_ASSIGNED TASK_
Search the entries below for the line containing "vacuum 3.43 eV |"; from there to the end, return every line exactly and add nothing.

_Stored data entries_
· · · ·

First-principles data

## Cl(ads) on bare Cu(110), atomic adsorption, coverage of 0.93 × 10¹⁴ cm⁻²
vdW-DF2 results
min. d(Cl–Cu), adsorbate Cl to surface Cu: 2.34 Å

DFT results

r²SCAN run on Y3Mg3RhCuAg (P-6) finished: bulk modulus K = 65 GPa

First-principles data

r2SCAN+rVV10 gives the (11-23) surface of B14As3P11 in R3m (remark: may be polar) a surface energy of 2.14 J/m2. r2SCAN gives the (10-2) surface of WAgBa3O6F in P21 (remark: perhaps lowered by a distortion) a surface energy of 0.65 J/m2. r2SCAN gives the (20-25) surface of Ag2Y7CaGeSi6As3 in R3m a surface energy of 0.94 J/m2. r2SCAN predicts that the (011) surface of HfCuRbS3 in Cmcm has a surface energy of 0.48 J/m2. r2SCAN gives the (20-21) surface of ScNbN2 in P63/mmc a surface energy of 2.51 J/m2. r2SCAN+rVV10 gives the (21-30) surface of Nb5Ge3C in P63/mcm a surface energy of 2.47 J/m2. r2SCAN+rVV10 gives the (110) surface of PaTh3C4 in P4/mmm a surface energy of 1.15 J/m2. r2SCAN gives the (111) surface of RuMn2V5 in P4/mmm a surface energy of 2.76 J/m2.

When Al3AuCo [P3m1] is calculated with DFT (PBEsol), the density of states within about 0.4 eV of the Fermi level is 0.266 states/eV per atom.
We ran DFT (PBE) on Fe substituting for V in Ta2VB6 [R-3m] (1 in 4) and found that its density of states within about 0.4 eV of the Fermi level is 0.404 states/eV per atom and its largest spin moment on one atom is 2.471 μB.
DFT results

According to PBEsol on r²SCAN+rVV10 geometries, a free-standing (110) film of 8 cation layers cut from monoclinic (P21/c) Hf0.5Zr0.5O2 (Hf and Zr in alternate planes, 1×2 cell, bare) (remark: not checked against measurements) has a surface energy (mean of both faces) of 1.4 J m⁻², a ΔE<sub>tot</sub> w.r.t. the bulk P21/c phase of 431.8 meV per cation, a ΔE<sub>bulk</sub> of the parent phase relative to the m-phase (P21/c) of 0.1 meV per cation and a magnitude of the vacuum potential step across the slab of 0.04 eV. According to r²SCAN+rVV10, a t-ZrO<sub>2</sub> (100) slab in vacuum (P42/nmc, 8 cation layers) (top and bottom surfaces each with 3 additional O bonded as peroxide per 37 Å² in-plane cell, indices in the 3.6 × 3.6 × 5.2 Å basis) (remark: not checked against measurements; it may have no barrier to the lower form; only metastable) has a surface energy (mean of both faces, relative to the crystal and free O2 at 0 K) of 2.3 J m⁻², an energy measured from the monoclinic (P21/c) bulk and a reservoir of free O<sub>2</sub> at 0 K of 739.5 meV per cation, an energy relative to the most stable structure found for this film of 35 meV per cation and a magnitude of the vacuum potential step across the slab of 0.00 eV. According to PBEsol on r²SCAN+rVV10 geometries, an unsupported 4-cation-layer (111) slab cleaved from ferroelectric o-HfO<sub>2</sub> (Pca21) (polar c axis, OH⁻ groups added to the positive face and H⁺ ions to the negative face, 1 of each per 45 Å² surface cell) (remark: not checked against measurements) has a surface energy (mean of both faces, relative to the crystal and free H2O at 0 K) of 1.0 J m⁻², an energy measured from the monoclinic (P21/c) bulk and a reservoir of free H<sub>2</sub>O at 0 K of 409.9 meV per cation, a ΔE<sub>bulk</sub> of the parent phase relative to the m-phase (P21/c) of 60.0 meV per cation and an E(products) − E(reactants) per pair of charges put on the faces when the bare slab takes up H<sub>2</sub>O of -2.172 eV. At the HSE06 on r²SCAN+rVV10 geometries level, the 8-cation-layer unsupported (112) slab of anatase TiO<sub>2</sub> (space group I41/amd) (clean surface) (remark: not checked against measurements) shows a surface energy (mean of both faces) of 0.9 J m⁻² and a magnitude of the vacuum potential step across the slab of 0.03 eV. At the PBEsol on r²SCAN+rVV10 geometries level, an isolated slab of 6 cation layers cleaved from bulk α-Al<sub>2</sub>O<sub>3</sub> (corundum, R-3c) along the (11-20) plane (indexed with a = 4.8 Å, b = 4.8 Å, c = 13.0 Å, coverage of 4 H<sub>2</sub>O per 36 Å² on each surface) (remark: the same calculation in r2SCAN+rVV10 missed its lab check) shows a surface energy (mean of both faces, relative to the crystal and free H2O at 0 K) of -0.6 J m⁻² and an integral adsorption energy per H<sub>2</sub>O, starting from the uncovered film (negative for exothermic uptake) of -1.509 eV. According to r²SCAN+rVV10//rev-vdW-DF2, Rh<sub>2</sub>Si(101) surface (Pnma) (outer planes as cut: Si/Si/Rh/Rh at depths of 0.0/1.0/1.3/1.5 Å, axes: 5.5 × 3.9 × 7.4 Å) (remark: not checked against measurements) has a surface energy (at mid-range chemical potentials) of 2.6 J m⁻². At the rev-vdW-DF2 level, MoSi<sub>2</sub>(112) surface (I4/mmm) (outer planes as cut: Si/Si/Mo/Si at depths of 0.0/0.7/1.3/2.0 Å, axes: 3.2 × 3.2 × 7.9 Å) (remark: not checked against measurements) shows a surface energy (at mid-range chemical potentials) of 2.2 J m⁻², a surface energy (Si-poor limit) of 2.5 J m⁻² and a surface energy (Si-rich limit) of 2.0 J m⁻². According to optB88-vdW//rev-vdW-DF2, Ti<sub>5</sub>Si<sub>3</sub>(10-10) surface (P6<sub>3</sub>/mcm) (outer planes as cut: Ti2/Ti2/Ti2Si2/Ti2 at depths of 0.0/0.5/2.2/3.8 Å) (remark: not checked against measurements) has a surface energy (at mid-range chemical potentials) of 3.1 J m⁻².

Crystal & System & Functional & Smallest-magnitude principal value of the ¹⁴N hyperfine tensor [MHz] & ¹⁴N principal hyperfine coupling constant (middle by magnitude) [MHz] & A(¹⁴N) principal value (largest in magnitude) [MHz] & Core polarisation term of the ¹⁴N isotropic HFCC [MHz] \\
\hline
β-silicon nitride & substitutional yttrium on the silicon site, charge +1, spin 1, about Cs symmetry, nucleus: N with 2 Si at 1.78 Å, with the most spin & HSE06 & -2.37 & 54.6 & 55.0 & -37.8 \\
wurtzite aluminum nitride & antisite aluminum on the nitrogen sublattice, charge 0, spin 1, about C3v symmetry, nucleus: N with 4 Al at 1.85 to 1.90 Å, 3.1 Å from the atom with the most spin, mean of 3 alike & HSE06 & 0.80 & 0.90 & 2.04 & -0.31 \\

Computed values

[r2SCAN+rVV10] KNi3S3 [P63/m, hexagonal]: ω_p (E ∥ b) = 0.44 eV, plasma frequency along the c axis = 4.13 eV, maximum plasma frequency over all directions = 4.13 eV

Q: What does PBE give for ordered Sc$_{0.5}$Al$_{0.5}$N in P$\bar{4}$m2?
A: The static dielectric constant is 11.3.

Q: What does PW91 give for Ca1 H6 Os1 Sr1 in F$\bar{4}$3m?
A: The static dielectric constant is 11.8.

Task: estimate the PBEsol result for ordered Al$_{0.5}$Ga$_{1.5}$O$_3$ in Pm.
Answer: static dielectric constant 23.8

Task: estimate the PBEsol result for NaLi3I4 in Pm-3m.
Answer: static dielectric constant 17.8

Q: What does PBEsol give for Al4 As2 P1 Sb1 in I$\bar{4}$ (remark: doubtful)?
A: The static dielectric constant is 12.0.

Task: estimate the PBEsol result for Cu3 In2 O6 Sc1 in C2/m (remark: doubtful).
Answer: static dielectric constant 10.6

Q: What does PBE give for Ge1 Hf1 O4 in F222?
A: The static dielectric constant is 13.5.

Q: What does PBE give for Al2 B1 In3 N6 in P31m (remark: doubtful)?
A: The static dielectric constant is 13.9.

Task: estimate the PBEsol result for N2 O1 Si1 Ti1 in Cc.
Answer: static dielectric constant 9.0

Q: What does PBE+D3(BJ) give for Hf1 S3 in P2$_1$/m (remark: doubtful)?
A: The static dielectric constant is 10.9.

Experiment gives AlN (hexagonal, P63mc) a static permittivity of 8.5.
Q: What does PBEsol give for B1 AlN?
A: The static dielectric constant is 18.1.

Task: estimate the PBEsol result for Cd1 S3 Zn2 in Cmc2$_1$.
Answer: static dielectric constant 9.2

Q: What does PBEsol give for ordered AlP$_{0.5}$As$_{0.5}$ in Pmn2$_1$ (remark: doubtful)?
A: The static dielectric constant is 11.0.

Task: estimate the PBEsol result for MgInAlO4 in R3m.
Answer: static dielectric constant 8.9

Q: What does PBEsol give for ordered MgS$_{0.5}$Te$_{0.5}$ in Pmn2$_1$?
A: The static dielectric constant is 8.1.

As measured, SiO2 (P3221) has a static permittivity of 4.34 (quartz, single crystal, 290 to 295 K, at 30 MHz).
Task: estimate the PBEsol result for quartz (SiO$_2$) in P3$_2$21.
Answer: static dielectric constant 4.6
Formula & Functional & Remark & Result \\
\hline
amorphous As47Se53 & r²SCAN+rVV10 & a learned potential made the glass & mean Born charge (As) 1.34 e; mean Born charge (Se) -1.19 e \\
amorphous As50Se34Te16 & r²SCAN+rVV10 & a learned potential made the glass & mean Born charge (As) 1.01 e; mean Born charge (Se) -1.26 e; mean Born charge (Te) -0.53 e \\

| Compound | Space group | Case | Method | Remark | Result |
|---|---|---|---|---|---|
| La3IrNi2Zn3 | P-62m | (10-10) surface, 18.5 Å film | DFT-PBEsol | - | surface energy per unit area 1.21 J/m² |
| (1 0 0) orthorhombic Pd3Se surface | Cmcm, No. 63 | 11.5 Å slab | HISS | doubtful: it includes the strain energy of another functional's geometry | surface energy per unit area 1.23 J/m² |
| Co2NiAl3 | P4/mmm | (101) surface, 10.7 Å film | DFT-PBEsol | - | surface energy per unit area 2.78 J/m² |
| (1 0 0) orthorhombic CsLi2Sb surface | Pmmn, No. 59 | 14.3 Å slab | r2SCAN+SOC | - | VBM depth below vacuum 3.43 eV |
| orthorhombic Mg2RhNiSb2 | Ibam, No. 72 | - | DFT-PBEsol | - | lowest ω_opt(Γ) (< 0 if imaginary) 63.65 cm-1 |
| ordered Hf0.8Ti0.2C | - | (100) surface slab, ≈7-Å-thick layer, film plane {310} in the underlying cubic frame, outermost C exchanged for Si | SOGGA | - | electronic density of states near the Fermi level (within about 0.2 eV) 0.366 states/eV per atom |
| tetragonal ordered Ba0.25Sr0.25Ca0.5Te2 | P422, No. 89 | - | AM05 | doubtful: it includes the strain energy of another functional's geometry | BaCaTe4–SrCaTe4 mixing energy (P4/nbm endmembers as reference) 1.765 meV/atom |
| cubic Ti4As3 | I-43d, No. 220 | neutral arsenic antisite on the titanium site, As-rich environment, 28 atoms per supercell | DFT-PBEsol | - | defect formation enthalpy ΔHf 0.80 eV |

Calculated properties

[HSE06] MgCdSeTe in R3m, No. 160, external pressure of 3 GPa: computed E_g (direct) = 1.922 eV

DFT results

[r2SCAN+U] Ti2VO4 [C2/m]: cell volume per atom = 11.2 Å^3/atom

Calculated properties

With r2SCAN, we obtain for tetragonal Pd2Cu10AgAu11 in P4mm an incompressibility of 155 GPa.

· · · ·

_THE COMPLETED TASK_
| (1 0 0) orthorhombic CsLi2Sb surface | Pmmn, No. 59 | 14.3 Å slab | r2SCAN+SOC | - | VBM depth below vacuum 3.43 eV |
| orthorhombic Mg2RhNiSb2 | Ibam, No. 72 | - | DFT-PBEsol | - | lowest ω_opt(Γ) (< 0 if imaginary) 63.65 cm-1 |
| ordered Hf0.8Ti0.2C | - | (100) surface slab, ≈7-Å-thick layer, film plane {310} in the underlying cubic frame, outermost C exchanged for Si | SOGGA | - | electronic density of states near the Fermi level (within about 0.2 eV) 0.366 states/eV per atom |
| tetragonal ordered Ba0.25Sr0.25Ca0.5Te2 | P422, No. 89 | - | AM05 | doubtful: it includes the strain energy of another functional's geometry | BaCaTe4–SrCaTe4 mixing energy (P4/nbm endmembers as reference) 1.765 meV/atom |
| cubic Ti4As3 | I-43d, No. 220 | neutral arsenic antisite on the titanium site, As-rich environment, 28 atoms per supercell | DFT-PBEsol | - | defect formation enthalpy ΔHf 0.80 eV |

Calculated properties

[HSE06] MgCdSeTe in R3m, No. 160, external pressure of 3 GPa: computed E_g (direct) = 1.922 eV

DFT results

[r2SCAN+U] Ti2VO4 [C2/m]: cell volume per atom = 11.2 Å^3/atom

Calculated properties

With r2SCAN, we obtain for tetragonal Pd2Cu10AgAu11 in P4mm an incompressibility of 155 GPa.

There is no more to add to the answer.